**Exercise description:** Start at the line in the entries below that contains "compound & space", stop at the line that contains "monoclinic Pt₈Au₂Ge &", and output exactly the lines in that span, both ends included.

* * * *

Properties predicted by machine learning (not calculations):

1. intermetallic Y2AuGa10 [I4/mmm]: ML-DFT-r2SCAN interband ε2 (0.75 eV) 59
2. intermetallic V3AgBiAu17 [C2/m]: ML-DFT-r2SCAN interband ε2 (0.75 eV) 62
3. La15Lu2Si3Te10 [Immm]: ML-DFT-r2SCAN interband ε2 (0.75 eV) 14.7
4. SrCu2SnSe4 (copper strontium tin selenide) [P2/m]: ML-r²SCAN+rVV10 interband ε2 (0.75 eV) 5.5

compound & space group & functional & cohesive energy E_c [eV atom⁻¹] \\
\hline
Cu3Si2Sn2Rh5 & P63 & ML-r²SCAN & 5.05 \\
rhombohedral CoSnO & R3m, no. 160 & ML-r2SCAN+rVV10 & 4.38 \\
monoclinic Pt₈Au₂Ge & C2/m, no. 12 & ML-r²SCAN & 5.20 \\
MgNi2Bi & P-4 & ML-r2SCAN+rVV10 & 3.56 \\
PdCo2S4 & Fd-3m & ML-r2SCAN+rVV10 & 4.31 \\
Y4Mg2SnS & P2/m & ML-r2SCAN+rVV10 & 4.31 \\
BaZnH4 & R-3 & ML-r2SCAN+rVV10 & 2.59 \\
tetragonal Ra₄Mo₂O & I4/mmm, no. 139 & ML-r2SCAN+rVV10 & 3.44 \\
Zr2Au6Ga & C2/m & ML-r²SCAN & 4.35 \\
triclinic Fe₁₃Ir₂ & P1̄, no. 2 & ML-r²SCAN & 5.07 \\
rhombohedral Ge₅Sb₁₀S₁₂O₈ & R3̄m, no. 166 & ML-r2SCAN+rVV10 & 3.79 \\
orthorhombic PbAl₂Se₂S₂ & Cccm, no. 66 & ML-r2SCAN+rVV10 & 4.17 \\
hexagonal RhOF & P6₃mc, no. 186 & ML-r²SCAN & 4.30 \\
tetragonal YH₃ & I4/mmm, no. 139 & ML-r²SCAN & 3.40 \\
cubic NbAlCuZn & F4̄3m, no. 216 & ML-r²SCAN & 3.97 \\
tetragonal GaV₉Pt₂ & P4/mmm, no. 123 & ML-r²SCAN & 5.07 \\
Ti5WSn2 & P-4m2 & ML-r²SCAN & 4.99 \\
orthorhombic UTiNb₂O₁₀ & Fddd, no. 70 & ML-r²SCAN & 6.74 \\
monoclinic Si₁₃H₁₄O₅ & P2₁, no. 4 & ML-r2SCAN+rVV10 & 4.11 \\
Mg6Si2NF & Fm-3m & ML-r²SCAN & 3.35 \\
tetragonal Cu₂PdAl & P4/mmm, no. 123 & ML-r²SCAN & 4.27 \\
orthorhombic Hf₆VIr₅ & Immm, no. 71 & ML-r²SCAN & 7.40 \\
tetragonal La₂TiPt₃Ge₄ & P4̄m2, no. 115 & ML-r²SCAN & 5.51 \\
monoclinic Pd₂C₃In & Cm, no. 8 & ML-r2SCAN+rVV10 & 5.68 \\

* * * *

**Answer:**
compound & space group & functional & cohesive energy E_c [eV atom⁻¹] \\
\hline
Cu3Si2Sn2Rh5 & P63 & ML-r²SCAN & 5.05 \\
rhombohedral CoSnO & R3m, no. 160 & ML-r2SCAN+rVV10 & 4.38 \\
monoclinic Pt₈Au₂Ge & C2/m, no. 12 & ML-r²SCAN & 5.20 \\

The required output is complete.